Goal of the exercise:
Once you have read the records below, restate them word for word.

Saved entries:
>>>>

Simulation summary

Compound; Space group; System; Method; Remark; Result
AuNd2Si2Zn; P-6m2, hexagonal; pressurized to 4 GPa; PBEsol+U; -; "electronic density of states near the Fermi level (within about 0.2 eV) 0.619 states/eV per atom; electron spin polarization in an energy window around EF 11.64 %; largest local spin magnetic moment μ_spin 2.955 μB"
CuGe3Sr; I4mm, tetragonal; -; SOGGA; -; electronic density of states near the Fermi level (within about 0.2 eV) 0.228 states/eV per atom
TiHfCr4; F-43m; -; DFT-r2SCAN; -; electronic density of states near the Fermi level (within about 0.2 eV) 0.506 states/eV per atom
CoInMn2; P4mm, tetragonal; -; AM05; -; "electronic density of states near the Fermi level (within about 0.2 eV) 1.176 states/eV per atom; mean magnitude of the group velocity on the Fermi surface 1.674 10⁵ m/s; electron spin polarization in an energy window around EF 0.28 %; largest local spin magnetic moment μ_spin 2.138 μB"
Br6Cu2Mo; R-3, rhombohedral; -; TM; -; "electronic density of states near the Fermi level (within about 0.2 eV) 0.801 states/eV per atom; electron spin polarization in an energy window around EF 98.98 %; largest local spin magnetic moment μ_spin 2.263 μB"
CHf2N3Zr2; P4mm, tetragonal; -; DFT-HSE06; -; electronic density of states near the Fermi level (within about 0.2 eV) 0.242 states/eV per atom
La2Rh; R-3m; -; DFT-PBEsol; doubtful: it relaxed to a cell whose proportions differ from the given one's by over 8%; "electronic density of states near the Fermi level (within about 0.2 eV) 1.024 states/eV per atom; mean magnitude of the group velocity on the Fermi surface 3.780 10⁵ m/s; polycrystalline shear modulus in the Voigt-Reuss-Hill approximation 13.02 GPa; Hill Young's modulus EH 33.85 GPa; elastic stiffness constant C11 64.11 GPa; elastic stiffness constant C12 38.13 GPa"
diniobium carbide; P-3m1, trigonal; uniaxially strained by -3.6% along [0001], zero transverse strain; MS1; -; "electronic density of states near the Fermi level (within about 0.2 eV) 0.453 states/eV per atom; mean magnitude of the group velocity on the Fermi surface 3.369 10⁵ m/s; total energy per atom referenced to zero strain 27.39 meV per atom; uniaxial normal stress (compression negative) -17.29 GPa"
Ge2MnSe4; R-3m, rhombohedral; pressurized to 2 GPa; DFT-HSE06; -; "electronic density of states near the Fermi level (within about 0.2 eV) 0.273 states/eV per atom; electron spin polarization in an energy window around EF 33.58 %; largest local spin magnetic moment μ_spin 4.213 μB"
Al4BSb5; R3m, rhombohedral; -; revTPSS; -; electronic density of states near the Fermi level (within about 0.2 eV) 0.034 states/eV per atom
Ni4RhTa; F-43m, cubic; (001)-plane biaxial strain: -0.75%; DFT-PBEsol; -; "electronic density of states near the Fermi level (within about 0.2 eV) 1.108 states/eV per atom; total energy per atom referenced to zero strain 1.870 meV per atom; average of the two in-plane principal stresses (tension taken as positive) -3.489 GPa"
IrAg7; Fm-3m; +3% biaxial strain in the (001) plane, other dimensions held; DFT-PBEsol; -; "electronic density of states near the Fermi level (within about 0.2 eV) 0.416 states/eV per atom; total energy per atom referenced to zero strain 24.73 meV per atom; average of the two in-plane principal stresses (tension taken as positive) 7.457 GPa"
Mg4ScSr; F-43m, cubic; +2.4% strain applied along the [110] axis; DFT-PBEsol; -; "electronic density of states near the Fermi level (within about 0.2 eV) 0.889 states/eV per atom; total energy per atom referenced to zero strain 2.689 meV per atom; uniaxial normal stress (compression negative) 1.249 GPa"
C2FHf3; P-3m1, trigonal; lattice fixed to that of Hf3C2N; DFT-HSE06; -; electronic density of states near the Fermi level (within about 0.2 eV) 0.215 states/eV per atom
ordered BaMg0.5Cd1.5Ge2; C222, orthorhombic; (001)-plane biaxial strain: -1%; r²SCAN-L; doubtful; electronic density of states near the Fermi level (within about 0.2 eV) 0.273 states/eV per atom
AlPPb; R3m, rhombohedral; -; optB88-vdW; -; electronic density of states near the Fermi level (within about 0.2 eV) 0.436 states/eV per atom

<<<<

Task result:
Simulation summary

Compound; Space group; System; Method; Remark; Result
AuNd2Si2Zn; P-6m2, hexagonal; pressurized to 4 GPa; PBEsol+U; -; "electronic density of states near the Fermi level (within about 0.2 eV) 0.619 states/eV per atom; electron spin polarization in an energy window around EF 11.64 %; largest local spin magnetic moment μ_spin 2.955 μB"
CuGe3Sr; I4mm, tetragonal; -; SOGGA; -; electronic density of states near the Fermi level (within about 0.2 eV) 0.228 states/eV per atom
TiHfCr4; F-43m; -; DFT-r2SCAN; -; electronic density of states near the Fermi level (within about 0.2 eV) 0.506 states/eV per atom
CoInMn2; P4mm, tetragonal; -; AM05; -; "electronic density of states near the Fermi level (within about 0.2 eV) 1.176 states/eV per atom; mean magnitude of the group velocity on the Fermi surface 1.674 10⁵ m/s; electron spin polarization in an energy window around EF 0.28 %; largest local spin magnetic moment μ_spin 2.138 μB"
Br6Cu2Mo; R-3, rhombohedral; -; TM; -; "electronic density of states near the Fermi level (within about 0.2 eV) 0.801 states/eV per atom; electron spin polarization in an energy window around EF 98.98 %; largest local spin magnetic moment μ_spin 2.263 μB"
CHf2N3Zr2; P4mm, tetragonal; -; DFT-HSE06; -; electronic density of states near the Fermi level (within about 0.2 eV) 0.242 states/eV per atom
La2Rh; R-3m; -; DFT-PBEsol; doubtful: it relaxed to a cell whose proportions differ from the given one's by over 8%; "electronic density of states near the Fermi level (within about 0.2 eV) 1.024 states/eV per atom; mean magnitude of the group velocity on the Fermi surface 3.780 10⁵ m/s; polycrystalline shear modulus in the Voigt-Reuss-Hill approximation 13.02 GPa; Hill Young's modulus EH 33.85 GPa; elastic stiffness constant C11 64.11 GPa; elastic stiffness constant C12 38.13 GPa"
diniobium carbide; P-3m1, trigonal; uniaxially strained by -3.6% along [0001], zero transverse strain; MS1; -; "electronic density of states near the Fermi level (within about 0.2 eV) 0.453 states/eV per atom; mean magnitude of the group velocity on the Fermi surface 3.369 10⁵ m/s; total energy per atom referenced to zero strain 27.39 meV per atom; uniaxial normal stress (compression negative) -17.29 GPa"
Ge2MnSe4; R-3m, rhombohedral; pressurized to 2 GPa; DFT-HSE06; -; "electronic density of states near the Fermi level (within about 0.2 eV) 0.273 states/eV per atom; electron spin polarization in an energy window around EF 33.58 %; largest local spin magnetic moment μ_spin 4.213 μB"
Al4BSb5; R3m, rhombohedral; -; revTPSS; -; electronic density of states near the Fermi level (within about 0.2 eV) 0.034 states/eV per atom
Ni4RhTa; F-43m, cubic; (001)-plane biaxial strain: -0.75%; DFT-PBEsol; -; "electronic density of states near the Fermi level (within about 0.2 eV) 1.108 states/eV per atom; total energy per atom referenced to zero strain 1.870 meV per atom; average of the two in-plane principal stresses (tension taken as positive) -3.489 GPa"
IrAg7; Fm-3m; +3% biaxial strain in the (001) plane, other dimensions held; DFT-PBEsol; -; "electronic density of states near the Fermi level (within about 0.2 eV) 0.416 states/eV per atom; total energy per atom referenced to zero strain 24.73 meV per atom; average of the two in-plane principal stresses (tension taken as positive) 7.457 GPa"
Mg4ScSr; F-43m, cubic; +2.4% strain applied along the [110] axis; DFT-PBEsol; -; "electronic density of states near the Fermi level (within about 0.2 eV) 0.889 states/eV per atom; total energy per atom referenced to zero strain 2.689 meV per atom; uniaxial normal stress (compression negative) 1.249 GPa"
C2FHf3; P-3m1, trigonal; lattice fixed to that of Hf3C2N; DFT-HSE06; -; electronic density of states near the Fermi level (within about 0.2 eV) 0.215 states/eV per atom
ordered BaMg0.5Cd1.5Ge2; C222, orthorhombic; (001)-plane biaxial strain: -1%; r²SCAN-L; doubtful; electronic density of states near the Fermi level (within about 0.2 eV) 0.273 states/eV per atom
AlPPb; R3m, rhombohedral; -; optB88-vdW; -; electronic density of states near the Fermi level (within about 0.2 eV) 0.436 states/eV per atom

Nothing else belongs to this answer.